» **PROBLEM TO WORK ON**:
The lines from the start of the listing through the line containing "In7Zn4TlHf4N16 & I-42m" should be printed exactly, and no other lines should be printed.

*** Block opens ***

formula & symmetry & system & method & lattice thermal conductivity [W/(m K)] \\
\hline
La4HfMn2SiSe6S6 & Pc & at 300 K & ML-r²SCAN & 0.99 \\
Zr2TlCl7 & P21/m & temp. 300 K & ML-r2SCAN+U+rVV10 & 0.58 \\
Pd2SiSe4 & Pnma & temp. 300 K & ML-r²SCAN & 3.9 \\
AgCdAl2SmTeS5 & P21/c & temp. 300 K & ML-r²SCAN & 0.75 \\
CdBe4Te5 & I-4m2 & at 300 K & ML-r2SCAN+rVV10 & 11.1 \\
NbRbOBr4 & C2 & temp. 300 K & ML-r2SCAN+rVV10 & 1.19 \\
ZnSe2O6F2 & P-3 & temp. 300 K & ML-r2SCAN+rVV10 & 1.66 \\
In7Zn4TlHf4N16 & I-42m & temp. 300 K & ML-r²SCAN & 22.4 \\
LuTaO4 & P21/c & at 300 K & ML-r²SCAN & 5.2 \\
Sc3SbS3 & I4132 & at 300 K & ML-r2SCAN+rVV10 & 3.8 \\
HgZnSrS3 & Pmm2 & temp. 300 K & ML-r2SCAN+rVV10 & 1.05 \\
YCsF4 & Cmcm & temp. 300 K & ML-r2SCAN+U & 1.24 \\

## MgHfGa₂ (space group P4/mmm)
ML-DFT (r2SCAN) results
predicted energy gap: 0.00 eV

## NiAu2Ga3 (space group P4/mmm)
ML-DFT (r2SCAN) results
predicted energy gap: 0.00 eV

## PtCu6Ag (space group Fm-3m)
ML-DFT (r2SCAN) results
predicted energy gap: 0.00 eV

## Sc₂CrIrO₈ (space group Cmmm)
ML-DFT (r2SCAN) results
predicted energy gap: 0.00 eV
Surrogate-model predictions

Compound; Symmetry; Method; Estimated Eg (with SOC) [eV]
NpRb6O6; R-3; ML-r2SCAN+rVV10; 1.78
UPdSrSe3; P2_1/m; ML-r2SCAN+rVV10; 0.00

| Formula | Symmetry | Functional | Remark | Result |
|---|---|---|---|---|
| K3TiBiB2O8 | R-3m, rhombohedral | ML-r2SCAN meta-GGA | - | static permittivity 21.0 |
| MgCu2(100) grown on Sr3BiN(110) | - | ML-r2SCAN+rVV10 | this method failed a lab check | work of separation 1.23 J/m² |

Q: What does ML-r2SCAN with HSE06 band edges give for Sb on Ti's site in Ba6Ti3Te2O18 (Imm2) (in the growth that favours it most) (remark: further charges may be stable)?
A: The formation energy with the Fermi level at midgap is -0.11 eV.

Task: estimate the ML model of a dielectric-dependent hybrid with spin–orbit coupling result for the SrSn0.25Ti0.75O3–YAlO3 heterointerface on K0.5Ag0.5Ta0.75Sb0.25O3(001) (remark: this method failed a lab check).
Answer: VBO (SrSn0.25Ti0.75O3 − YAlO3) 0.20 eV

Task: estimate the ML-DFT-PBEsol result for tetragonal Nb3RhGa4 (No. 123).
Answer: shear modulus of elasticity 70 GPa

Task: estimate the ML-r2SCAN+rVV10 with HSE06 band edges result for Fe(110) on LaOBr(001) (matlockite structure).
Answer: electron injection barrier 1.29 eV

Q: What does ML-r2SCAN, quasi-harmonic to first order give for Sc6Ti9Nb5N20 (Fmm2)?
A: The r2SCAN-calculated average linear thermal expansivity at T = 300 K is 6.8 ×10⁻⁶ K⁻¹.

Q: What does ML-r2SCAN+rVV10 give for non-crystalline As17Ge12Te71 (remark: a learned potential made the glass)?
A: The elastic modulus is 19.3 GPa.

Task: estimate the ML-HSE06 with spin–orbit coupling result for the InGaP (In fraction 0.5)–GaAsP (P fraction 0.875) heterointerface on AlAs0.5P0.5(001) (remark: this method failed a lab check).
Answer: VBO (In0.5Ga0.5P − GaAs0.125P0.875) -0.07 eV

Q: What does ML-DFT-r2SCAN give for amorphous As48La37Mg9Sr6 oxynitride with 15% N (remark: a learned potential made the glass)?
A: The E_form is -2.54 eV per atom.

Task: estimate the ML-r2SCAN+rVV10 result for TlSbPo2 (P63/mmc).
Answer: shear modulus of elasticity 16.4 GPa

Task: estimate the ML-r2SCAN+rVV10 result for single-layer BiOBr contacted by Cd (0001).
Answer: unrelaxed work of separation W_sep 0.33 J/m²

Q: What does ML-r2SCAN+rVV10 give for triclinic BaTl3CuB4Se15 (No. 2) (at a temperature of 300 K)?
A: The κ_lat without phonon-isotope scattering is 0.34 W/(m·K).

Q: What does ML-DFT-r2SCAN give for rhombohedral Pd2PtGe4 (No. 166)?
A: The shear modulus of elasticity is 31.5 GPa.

*** Block closes ***

» **SOLUTION**:
formula & symmetry & system & method & lattice thermal conductivity [W/(m K)] \\
\hline
La4HfMn2SiSe6S6 & Pc & at 300 K & ML-r²SCAN & 0.99 \\
Zr2TlCl7 & P21/m & temp. 300 K & ML-r2SCAN+U+rVV10 & 0.58 \\
Pd2SiSe4 & Pnma & temp. 300 K & ML-r²SCAN & 3.9 \\
AgCdAl2SmTeS5 & P21/c & temp. 300 K & ML-r²SCAN & 0.75 \\
CdBe4Te5 & I-4m2 & at 300 K & ML-r2SCAN+rVV10 & 11.1 \\
NbRbOBr4 & C2 & temp. 300 K & ML-r2SCAN+rVV10 & 1.19 \\
ZnSe2O6F2 & P-3 & temp. 300 K & ML-r2SCAN+rVV10 & 1.66 \\
In7Zn4TlHf4N16 & I-42m & temp. 300 K & ML-r²SCAN & 22.4 \\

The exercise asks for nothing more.